■ The task
Using the data that follows, return exactly the lines from the one that contains "We ran ML-r2SCAN on a" through the one that contains "When monoclinic PdLa2Sb2(11-1)", ends included.

■ Recorded information
ML estimates for materials that may not exist (not calculations).

We ran ML-r2SCAN+rVV10 on GeAsSe(001) on top of ruthenium diboride (110) (remark: this method failed a lab check) and found that its work of separation is 0.90 J/m².

We ran ML-r2SCAN+rVV10 with HSE06 band edges on tungsten disilicide (001)/bismuth phosphate (0001) (remark: this method failed a lab check) and found that its electron barrier is 1.92 eV.

We ran ML-r2SCAN on hexagonal Mn5BeY3 in P-62m and found that its estimated band gap is 0.00 eV.

When triclinic Na3K2B3 in P-1 is calculated with ML-r2SCAN, the bulk modulus is 11.4 GPa.

We ran ML-r2SCAN on rhombohedral TmH3Ti3O6 in R3m (remark: without LO-TO splitting) and found that its highest zone-center phonon frequency is 1986 cm-1.

We ran ML-HSE06 on triclinic MoTa3Y12O27N in P1 and found that its estimated band gap is 3.39 eV.

When N on O's site in MgGeO3 in Pbca (in the growth that favours it most) is calculated with ML-r2SCAN with HSE06 band edges (remark: further charges may be stable), the formation energy with Fermi level in mid gap is 2.71 eV.

We ran ML-r2SCAN on monoclinic Zr3ScY2N6 in C2/m and found that its shear modulus is 162 GPa.

We ran ML-r2SCAN+rVV10 on rhombohedral Mg3Te2Se in R-3m and found that its estimated band gap is 1.52 eV.

We ran ML-r2SCAN with HSE06 band edges on PdGa/aluminum phosphide (110) (remark: this method failed a lab check) and found that its electron barrier is 0.94 eV.

We ran ML-r2SCAN+rVV10 on iridium triphosphide (100) on top of Na2PtO2(001) (remark: this method failed a lab check) and found that its work of separation is 0.72 J/m².

We ran ML-HSE06 + spin-orbit coupling on the In0.0625Al0.3125Ga0.625Sb/In0.625Al0.1875Ga0.1875As0.125Sb0.875 heterojunction (substrate: GaSb(001)) (remark: this method failed a lab check) and found that its electron barrier from the first layer into the second is -0.37 eV.

When monoclinic Er3NdS6 in P21/m is calculated with ML-r2SCAN, the hole mass is 0.73 m_e.

When orthorhombic Pd2MgLi3 in Pmm2 is calculated with ML-r2SCAN, the formation energy is -0.40 eV/atom.

When orthorhombic Ta10MgBa4O30 in Imm2 is calculated with ML-r2SCAN, the formation energy is -3.24 eV/atom.

We ran ML-r2SCAN on monoclinic C7H13NO4 in Pc and found that its electronic permittivity by r2SCAN is 2.39.

When a vacancy on the S sublattice in monoclinic ZrRh2S5 in C2/m is calculated with ML-r2SCAN+rVV10 with HSE06 band edges (remark: further charges may be stable), the transition level above valence band (0/-1) is 0.91 eV.

We ran ML-r2SCAN on monoclinic VO5I in Cc (remark: without LO-TO splitting) and found that its highest zone-center phonon frequency is 964 cm-1.

When EuCuSn2 in Cmcm is calculated with ML-PBEsol, the phonon-limited resistivity at 300 K is 32.8 μΩ cm.

When a neutral vacancy on the O sublattice in monoclinic Mo2In5O12 in C2/m (O-rich growth conditions) is calculated with ML-r2SCAN, the formation energy is 3.66 eV.

We ran ML-r2SCAN on triclinic NdOCl in P1 and found that its static dielectric constant is 12.7.

We ran ML-HSE06 on monoclinic SnBa3SeS3 in Cm and found that its estimated band gap is 1.79 eV.

We ran ML-r2SCAN on a learned potential's paths on vacancy-mediated Sr self-diffusion in tetragonal Ta2SrO6 in P-421c (ion charge: 2, path: the easiest) and found that its migration barrier is 3.47 eV.

When monoclinic PdLa2Sb2(11-1) surface in C2/m is calculated with ML-r2SCAN+rVV10, the surface energy is 0.96 J/m2.

When the calcium stannate/SrZr0.5Ti0.5O3 heterojunction (substrate: Sr0.5Pb0.5Zr0.25Ti0.75O3(001)) is calculated with an ML model of a dielectric-dependent hybrid + spin-orbit coupling (remark: this method failed a lab check), the hole barrier from the first layer into the second is -0.58 eV.

We ran ML-r2SCAN on triclinic Zn7YO16 in P1 and found that its bulk modulus is 122 GPa.

When a neutral vacancy on the U sublattice in tetragonal UZnNa2F8 in I-4m2 (U-rich growth conditions) is calculated with ML-r2SCAN+U, the formation energy is 12.84 eV.

When orthorhombic Th3C3N in Cmcm is calculated with ML-PBEsol, the bulk modulus is 162 GPa.

We ran ML-r2SCAN+rVV10 on monoclinic Y4Te3Se2S2 in C2/m and found that its estimated band gap is 1.57 eV.

When orthorhombic CsBr·2H2O in Pmc21 is calculated with ML-r2SCAN+rVV10, the hole mass is 5.7 m_e.

When vacancy-mediated O self-diffusion in rhombohedral Al2Ca3O6 in R3c (ion charge: -2, path: the easiest) is calculated with ML-HSE06 on a learned potential's paths, the migration barrier is 0.50 eV.

We ran ML-r2SCAN+rVV10 on ruthenium dioxide (100) on top of 4H silicon carbide (11-20) (remark: this method failed a lab check) and found that its work of separation is 3.56 J/m².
# Output of a DFT surrogate for materials that may not exist

hexagonal thallic sulfide (Tl<sub>2</sub>S<sub>3</sub>) in P6<sub>3</sub>mc
functional: ML-optB86b-vdW
D<sub>calc</sub>: 6.69 g/cm³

# A fitted model's guesses for materials that may not exist

[ML-r2SCAN+rVV10] SbAsS4 in #12: gap to the next-higher conduction band = 1.14 eV
[ML-r2SCAN+rVV10] Sn4Sb3P6S22 in P21/c: gap to the next-higher conduction band = 0.00 eV
[ML-r2SCAN+rVV10] Rb2CeF2Cl4 in #12: gap to the next-higher conduction band = 0.11 eV
[ML-r2SCAN+rVV10] Cs2K3H5 in #12: gap to the next-higher conduction band = 0.48 eV
[ML-r²SCAN] Mg2InSbO6 in #146: gap to the next-higher conduction band = 3.99 eV
[ML-r²SCAN] Tl4O3Br4 in #25: gap to the next-higher conduction band = 1.33 eV
[ML-r²SCAN] PbBe2(TaO4)2 in #14: gap to the next-higher conduction band = 0.01 eV
[ML-r²SCAN] Sr2Be2GeP4O16 in #2: gap to the next-higher conduction band = 0.83 eV
[ML-r2SCAN+rVV10] Tl2Y2ZrTe6 in #12: gap to the next-higher conduction band = 0.14 eV
[ML-r2SCAN+rVV10] K2LiTl3Cl6 in #12: gap to the next-higher conduction band = 0.66 eV
[ML-r²SCAN] C18H26 in #2: gap to the next-higher conduction band = 0.38 eV
[ML-r²SCAN] rubidium tetrafluoroaluminate (RbAlF4) in #59: gap to the next-higher conduction band = 1.84 eV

formula  space group  case  method  remark  result
C10H24BrN2NaSe5  C2  -  ML-r2SCAN and r2SCAN+rVV10  -  clamped-ion dielectric permittivity ε(∞) 3.34
Sc7Hf8Sr3Sb7O47  Cc  -  ML-r2SCAN+rVV10  -  predicted E_gap 4.15 eV
ScMg2GdO5  P1  -  ML-r2SCAN  -  predicted E_gap 4.24 eV
In2Ca2BTe3S  C2  -  ML-r2SCAN  -  predicted E_gap 0.05 eV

■ Exercise response
We ran ML-r2SCAN on a learned potential's paths on vacancy-mediated Sr self-diffusion in tetragonal Ta2SrO6 in P-421c (ion charge: 2, path: the easiest) and found that its migration barrier is 3.47 eV.

When monoclinic PdLa2Sb2(11-1) surface in C2/m is calculated with ML-r2SCAN+rVV10, the surface energy is 0.96 J/m2.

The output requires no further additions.